*Task to complete*
Please copy, exactly as they appear below, the lines from the one containing "barium strontium fluoride" through the one containing "3.282 10⁵ m/s".

*Supplied material*
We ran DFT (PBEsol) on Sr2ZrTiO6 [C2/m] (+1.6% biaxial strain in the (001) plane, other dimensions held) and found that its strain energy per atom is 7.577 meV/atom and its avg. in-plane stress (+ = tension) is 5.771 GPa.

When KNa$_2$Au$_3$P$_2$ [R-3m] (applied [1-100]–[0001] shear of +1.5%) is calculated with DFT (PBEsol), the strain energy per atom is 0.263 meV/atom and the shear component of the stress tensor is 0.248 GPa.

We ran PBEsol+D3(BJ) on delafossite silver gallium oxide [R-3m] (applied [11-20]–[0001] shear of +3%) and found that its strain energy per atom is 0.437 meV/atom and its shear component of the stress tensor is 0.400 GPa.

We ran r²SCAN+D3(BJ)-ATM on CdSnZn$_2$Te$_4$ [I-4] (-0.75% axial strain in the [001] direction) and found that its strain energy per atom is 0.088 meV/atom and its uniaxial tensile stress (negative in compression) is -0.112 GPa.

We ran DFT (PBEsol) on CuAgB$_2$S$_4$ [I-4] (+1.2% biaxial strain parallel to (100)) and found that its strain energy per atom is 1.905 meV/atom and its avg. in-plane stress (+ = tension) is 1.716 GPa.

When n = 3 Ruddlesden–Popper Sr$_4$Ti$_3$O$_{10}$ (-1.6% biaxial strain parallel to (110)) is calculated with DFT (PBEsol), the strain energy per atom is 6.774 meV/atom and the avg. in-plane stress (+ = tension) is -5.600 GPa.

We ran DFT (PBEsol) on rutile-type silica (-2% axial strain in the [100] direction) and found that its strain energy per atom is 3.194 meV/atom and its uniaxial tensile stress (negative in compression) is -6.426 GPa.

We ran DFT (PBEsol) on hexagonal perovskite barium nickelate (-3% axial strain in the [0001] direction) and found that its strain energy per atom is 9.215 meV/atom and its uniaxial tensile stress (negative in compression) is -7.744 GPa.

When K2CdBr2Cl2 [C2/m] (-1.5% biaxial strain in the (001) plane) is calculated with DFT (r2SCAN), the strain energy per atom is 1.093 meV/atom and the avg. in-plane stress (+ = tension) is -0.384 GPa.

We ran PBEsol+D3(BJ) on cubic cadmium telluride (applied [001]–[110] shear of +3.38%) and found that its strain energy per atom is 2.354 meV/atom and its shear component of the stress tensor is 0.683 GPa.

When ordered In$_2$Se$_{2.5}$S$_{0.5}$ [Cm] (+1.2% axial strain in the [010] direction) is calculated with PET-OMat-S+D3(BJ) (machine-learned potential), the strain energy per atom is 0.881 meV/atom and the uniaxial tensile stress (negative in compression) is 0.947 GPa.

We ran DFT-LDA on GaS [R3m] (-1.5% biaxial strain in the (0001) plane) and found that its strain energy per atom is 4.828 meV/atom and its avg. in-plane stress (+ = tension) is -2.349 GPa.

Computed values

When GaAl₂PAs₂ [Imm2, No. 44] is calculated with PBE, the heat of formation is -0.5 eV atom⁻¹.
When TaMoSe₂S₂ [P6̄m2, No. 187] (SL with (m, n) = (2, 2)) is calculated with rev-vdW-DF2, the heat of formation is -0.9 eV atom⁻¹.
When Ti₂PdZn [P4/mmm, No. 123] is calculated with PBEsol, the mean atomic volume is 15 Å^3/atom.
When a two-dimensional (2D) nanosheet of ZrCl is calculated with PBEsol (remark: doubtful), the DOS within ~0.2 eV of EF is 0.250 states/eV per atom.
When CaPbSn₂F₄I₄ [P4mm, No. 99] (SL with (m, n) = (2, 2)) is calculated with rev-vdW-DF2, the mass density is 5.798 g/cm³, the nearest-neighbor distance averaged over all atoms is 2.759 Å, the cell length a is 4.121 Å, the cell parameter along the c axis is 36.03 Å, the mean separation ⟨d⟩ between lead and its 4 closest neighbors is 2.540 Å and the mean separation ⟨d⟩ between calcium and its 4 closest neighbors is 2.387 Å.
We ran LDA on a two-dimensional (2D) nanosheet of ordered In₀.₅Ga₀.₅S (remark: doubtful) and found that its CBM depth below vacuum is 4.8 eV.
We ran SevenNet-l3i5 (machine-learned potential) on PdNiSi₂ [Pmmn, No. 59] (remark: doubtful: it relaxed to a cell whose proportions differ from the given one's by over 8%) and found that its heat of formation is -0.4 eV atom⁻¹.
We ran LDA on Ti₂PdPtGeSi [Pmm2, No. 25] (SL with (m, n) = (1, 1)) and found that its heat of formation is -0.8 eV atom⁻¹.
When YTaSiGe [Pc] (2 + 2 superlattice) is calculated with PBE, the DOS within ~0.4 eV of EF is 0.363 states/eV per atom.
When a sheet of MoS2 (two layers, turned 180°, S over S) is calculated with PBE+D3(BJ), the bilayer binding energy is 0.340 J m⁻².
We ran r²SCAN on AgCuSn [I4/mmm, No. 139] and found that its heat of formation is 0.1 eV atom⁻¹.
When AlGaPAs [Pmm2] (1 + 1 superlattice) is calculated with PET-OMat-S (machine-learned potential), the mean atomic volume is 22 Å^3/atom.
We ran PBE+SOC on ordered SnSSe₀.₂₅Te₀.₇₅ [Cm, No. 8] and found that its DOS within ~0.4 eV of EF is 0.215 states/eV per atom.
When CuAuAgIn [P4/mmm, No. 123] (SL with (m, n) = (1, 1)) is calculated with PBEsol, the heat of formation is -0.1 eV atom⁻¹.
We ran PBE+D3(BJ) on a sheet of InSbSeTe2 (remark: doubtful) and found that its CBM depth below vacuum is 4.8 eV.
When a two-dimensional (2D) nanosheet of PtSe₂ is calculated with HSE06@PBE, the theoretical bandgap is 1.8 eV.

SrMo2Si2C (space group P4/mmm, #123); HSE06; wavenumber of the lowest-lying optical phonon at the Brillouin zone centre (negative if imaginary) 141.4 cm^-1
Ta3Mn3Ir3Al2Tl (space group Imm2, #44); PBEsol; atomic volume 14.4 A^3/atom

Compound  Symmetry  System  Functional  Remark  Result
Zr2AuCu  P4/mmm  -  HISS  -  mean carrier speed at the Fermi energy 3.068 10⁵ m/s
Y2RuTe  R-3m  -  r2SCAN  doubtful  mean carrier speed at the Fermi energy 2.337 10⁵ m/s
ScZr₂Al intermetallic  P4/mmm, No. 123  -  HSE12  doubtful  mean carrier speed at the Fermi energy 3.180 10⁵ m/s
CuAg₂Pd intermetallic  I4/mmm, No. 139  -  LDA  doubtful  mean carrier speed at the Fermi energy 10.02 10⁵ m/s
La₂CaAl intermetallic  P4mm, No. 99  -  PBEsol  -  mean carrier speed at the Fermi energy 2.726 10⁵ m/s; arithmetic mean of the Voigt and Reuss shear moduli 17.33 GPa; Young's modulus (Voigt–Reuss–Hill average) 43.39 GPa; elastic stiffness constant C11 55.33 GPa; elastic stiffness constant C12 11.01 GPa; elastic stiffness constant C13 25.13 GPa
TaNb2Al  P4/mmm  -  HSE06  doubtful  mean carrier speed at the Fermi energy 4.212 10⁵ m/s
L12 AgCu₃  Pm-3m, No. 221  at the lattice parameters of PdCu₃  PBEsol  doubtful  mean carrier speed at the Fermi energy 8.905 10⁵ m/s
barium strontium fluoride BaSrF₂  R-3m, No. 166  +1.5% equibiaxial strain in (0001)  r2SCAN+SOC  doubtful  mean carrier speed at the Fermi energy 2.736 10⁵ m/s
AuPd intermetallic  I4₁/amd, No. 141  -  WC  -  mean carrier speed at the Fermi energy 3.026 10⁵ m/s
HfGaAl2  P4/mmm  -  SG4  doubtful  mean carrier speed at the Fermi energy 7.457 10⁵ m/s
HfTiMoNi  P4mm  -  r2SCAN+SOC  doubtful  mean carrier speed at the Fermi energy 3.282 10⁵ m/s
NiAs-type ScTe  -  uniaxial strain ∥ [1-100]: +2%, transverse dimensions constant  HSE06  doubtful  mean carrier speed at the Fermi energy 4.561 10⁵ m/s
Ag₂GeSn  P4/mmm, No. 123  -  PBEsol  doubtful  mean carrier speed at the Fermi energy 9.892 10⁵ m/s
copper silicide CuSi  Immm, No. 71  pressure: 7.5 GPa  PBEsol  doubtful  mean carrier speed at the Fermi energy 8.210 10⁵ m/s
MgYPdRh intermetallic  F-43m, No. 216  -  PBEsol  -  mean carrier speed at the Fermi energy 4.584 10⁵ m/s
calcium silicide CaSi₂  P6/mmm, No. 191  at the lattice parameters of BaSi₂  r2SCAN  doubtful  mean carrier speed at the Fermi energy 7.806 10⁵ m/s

*Response to this task*
barium strontium fluoride BaSrF₂  R-3m, No. 166  +1.5% equibiaxial strain in (0001)  r2SCAN+SOC  doubtful  mean carrier speed at the Fermi energy 2.736 10⁵ m/s
AuPd intermetallic  I4₁/amd, No. 141  -  WC  -  mean carrier speed at the Fermi energy 3.026 10⁵ m/s
HfGaAl2  P4/mmm  -  SG4  doubtful  mean carrier speed at the Fermi energy 7.457 10⁵ m/s
HfTiMoNi  P4mm  -  r2SCAN+SOC  doubtful  mean carrier speed at the Fermi energy 3.282 10⁵ m/s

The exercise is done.